▸ **Problem requirements**
Write out exactly what each line says, starting with the first line below and ending on the one with "9.472 g/cc; average".

┏━━

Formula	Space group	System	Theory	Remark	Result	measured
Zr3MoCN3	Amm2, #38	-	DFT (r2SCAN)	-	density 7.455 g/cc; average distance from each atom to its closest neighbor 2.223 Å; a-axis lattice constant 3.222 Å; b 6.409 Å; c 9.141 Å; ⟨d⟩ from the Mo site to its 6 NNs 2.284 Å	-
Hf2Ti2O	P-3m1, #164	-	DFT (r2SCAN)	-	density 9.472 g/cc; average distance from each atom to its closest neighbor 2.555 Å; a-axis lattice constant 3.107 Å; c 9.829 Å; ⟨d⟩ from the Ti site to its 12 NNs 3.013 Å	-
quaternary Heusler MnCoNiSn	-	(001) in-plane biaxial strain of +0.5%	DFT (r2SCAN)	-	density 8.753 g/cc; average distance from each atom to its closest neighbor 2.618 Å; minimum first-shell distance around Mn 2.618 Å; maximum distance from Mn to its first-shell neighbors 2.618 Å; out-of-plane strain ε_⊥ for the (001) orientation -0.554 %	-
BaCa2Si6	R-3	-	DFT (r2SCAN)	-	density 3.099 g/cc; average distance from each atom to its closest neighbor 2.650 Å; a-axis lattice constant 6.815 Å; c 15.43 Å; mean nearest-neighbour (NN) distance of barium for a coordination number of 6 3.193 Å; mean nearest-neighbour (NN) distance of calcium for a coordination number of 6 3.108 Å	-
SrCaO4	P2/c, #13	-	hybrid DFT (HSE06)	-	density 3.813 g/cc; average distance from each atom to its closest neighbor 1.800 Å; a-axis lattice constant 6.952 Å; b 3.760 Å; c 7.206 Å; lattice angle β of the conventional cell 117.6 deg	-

┗━━

▸ **Written response**
Formula	Space group	System	Theory	Remark	Result	measured
Zr3MoCN3	Amm2, #38	-	DFT (r2SCAN)	-	density 7.455 g/cc; average distance from each atom to its closest neighbor 2.223 Å; a-axis lattice constant 3.222 Å; b 6.409 Å; c 9.141 Å; ⟨d⟩ from the Mo site to its 6 NNs 2.284 Å	-
Hf2Ti2O	P-3m1, #164	-	DFT (r2SCAN)	-	density 9.472 g/cc; average distance from each atom to its closest neighbor 2.555 Å; a-axis lattice constant 3.107 Å; c 9.829 Å; ⟨d⟩ from the Ti site to its 12 NNs 3.013 Å	-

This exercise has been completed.